§ Problem to work on: How do the lines below between the ones holding "Si 1.871 9.108 18.671" and "Hf 2.181 10.105 22.039", inclusive, read? Give them again exactly, with no other lines.

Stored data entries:
◇ ◇ ◇ ◇
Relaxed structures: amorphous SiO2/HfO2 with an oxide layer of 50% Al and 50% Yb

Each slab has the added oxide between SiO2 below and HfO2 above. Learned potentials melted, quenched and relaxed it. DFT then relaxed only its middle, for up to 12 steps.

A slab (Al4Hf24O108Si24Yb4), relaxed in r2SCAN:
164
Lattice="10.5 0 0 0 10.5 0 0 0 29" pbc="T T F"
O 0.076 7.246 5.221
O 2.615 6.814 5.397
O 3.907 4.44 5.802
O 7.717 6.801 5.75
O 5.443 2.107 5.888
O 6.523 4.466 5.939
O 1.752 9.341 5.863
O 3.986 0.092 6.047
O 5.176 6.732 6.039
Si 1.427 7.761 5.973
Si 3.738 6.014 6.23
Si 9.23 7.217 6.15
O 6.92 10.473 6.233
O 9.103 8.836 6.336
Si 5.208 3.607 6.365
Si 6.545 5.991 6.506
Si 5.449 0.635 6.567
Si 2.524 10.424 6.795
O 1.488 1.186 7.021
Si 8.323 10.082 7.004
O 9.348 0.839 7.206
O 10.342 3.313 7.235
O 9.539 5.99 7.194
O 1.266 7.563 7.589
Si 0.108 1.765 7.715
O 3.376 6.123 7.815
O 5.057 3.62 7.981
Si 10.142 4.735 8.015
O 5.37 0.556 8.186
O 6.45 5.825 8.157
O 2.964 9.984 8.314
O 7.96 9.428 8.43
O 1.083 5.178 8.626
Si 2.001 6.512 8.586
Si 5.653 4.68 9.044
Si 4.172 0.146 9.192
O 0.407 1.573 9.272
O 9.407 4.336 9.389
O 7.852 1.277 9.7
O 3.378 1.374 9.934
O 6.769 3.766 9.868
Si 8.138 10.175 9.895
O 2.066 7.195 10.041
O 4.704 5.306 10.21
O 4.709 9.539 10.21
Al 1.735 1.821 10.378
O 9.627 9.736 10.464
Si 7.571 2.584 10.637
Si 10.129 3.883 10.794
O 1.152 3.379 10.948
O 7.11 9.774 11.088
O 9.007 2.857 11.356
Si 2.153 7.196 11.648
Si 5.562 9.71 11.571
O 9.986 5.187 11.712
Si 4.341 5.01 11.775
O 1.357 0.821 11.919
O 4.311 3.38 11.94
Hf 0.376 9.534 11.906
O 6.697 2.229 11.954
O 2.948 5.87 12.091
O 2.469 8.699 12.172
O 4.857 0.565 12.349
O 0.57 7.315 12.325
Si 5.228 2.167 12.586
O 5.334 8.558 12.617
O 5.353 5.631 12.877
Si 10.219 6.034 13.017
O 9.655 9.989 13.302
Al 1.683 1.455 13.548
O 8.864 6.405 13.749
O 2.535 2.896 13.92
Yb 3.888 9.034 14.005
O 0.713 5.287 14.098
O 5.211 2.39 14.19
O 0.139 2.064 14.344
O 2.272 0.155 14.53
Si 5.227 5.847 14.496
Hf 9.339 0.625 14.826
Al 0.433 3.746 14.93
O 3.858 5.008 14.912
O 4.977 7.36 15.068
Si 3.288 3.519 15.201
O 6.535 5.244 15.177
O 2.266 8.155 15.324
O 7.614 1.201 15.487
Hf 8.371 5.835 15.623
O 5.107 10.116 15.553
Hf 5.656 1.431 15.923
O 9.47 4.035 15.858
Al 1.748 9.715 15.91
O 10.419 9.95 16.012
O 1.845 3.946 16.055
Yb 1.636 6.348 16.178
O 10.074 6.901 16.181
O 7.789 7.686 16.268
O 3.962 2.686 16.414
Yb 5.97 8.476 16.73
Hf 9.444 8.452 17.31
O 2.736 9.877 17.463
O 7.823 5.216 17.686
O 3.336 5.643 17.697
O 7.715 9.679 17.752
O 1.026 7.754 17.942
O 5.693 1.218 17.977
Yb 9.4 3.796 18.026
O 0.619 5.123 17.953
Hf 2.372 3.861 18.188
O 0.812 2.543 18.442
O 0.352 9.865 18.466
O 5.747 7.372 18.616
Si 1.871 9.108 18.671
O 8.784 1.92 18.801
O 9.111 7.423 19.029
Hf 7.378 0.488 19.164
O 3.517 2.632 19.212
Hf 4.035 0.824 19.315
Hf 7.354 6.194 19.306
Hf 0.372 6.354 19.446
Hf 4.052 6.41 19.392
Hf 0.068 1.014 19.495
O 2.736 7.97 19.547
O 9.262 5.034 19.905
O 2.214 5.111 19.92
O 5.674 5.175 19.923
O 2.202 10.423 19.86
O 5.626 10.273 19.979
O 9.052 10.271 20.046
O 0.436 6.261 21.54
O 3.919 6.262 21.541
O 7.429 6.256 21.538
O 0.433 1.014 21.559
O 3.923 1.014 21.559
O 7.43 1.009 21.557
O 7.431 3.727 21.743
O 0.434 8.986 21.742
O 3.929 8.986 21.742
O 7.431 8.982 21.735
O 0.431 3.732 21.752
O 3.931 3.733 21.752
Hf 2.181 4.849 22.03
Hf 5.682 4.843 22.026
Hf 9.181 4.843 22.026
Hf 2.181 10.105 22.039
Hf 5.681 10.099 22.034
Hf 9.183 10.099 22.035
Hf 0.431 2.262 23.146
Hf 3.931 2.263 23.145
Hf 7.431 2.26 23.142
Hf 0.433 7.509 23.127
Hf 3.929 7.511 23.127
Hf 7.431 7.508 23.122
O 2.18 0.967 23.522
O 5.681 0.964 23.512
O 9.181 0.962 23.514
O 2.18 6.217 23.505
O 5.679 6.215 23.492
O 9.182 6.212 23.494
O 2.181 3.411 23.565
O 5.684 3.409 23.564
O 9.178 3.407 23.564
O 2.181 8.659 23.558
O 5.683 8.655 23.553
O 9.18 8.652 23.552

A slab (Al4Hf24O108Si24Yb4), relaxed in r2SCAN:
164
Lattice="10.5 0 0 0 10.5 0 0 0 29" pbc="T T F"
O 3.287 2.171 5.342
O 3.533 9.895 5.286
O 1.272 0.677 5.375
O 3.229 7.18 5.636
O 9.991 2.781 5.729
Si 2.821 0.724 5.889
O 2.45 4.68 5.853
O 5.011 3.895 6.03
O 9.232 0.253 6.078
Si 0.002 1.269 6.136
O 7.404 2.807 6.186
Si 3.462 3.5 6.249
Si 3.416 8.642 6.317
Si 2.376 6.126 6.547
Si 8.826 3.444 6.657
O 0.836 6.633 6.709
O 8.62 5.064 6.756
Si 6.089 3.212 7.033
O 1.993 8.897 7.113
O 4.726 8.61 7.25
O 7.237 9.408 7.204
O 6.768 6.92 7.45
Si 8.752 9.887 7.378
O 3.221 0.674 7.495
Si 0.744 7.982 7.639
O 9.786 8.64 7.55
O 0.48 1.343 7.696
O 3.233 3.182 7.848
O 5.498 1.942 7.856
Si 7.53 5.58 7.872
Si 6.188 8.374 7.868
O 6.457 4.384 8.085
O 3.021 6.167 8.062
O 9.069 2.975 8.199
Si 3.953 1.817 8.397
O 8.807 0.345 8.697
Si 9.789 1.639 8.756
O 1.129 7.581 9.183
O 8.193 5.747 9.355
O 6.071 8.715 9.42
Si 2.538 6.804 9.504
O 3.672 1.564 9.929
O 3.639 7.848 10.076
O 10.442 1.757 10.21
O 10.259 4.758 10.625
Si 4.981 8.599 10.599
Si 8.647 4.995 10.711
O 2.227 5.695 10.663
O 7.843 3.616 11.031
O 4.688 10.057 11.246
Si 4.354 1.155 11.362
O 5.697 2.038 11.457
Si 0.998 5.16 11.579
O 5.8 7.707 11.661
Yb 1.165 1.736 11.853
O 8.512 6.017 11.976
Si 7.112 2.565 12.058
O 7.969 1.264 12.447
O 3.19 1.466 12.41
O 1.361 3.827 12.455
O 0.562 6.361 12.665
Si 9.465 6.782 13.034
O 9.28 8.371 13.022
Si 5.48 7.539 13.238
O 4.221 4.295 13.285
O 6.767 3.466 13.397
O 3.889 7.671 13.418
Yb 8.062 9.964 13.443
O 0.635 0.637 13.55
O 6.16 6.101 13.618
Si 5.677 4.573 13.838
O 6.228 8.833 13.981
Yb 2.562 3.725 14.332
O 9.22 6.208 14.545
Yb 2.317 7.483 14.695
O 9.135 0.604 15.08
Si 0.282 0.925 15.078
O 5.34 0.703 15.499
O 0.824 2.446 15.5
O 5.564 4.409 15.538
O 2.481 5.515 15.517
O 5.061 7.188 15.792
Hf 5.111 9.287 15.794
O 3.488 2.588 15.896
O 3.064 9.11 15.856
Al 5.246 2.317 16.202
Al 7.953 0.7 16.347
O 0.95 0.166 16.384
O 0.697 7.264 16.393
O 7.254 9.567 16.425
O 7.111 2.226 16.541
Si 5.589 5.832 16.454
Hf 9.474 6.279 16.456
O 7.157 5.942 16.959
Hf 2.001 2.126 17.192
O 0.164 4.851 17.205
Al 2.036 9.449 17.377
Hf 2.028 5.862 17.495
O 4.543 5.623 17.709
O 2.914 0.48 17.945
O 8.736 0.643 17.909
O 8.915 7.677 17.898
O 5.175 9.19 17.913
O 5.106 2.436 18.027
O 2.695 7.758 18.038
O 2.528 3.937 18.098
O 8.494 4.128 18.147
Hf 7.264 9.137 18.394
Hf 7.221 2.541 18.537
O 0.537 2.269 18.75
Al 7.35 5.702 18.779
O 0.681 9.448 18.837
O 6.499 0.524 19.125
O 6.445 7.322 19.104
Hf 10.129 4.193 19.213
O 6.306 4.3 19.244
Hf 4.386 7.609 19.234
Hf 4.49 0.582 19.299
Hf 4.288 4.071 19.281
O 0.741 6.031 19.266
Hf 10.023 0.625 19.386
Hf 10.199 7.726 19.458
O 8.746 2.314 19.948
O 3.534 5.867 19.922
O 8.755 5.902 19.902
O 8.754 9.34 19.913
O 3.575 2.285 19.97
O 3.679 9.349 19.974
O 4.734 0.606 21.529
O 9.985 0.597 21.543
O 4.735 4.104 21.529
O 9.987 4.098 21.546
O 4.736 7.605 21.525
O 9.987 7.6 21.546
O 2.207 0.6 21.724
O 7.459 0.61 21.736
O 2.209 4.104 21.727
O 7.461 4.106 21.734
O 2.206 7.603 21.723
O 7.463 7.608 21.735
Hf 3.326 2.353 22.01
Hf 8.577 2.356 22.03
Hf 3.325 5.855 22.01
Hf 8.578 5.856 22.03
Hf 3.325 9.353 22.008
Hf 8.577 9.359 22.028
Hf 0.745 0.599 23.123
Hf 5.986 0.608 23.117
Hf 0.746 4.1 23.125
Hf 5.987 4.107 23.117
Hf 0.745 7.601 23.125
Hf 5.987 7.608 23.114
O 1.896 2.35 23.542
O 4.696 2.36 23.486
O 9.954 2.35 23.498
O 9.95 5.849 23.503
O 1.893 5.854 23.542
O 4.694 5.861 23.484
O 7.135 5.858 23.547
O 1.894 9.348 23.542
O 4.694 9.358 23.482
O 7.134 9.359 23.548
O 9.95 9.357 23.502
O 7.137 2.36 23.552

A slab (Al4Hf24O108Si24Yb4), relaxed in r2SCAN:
◇ ◇ ◇ ◇
§ Response:
Si 1.871 9.108 18.671
O 8.784 1.92 18.801
O 9.111 7.423 19.029
Hf 7.378 0.488 19.164
O 3.517 2.632 19.212
Hf 4.035 0.824 19.315
Hf 7.354 6.194 19.306
Hf 0.372 6.354 19.446
Hf 4.052 6.41 19.392
Hf 0.068 1.014 19.495
O 2.736 7.97 19.547
O 9.262 5.034 19.905
O 2.214 5.111 19.92
O 5.674 5.175 19.923
O 2.202 10.423 19.86
O 5.626 10.273 19.979
O 9.052 10.271 20.046
O 0.436 6.261 21.54
O 3.919 6.262 21.541
O 7.429 6.256 21.538
O 0.433 1.014 21.559
O 3.923 1.014 21.559
O 7.43 1.009 21.557
O 7.431 3.727 21.743
O 0.434 8.986 21.742
O 3.929 8.986 21.742
O 7.431 8.982 21.735
O 0.431 3.732 21.752
O 3.931 3.733 21.752
Hf 2.181 4.849 22.03
Hf 5.682 4.843 22.026
Hf 9.181 4.843 22.026
Hf 2.181 10.105 22.039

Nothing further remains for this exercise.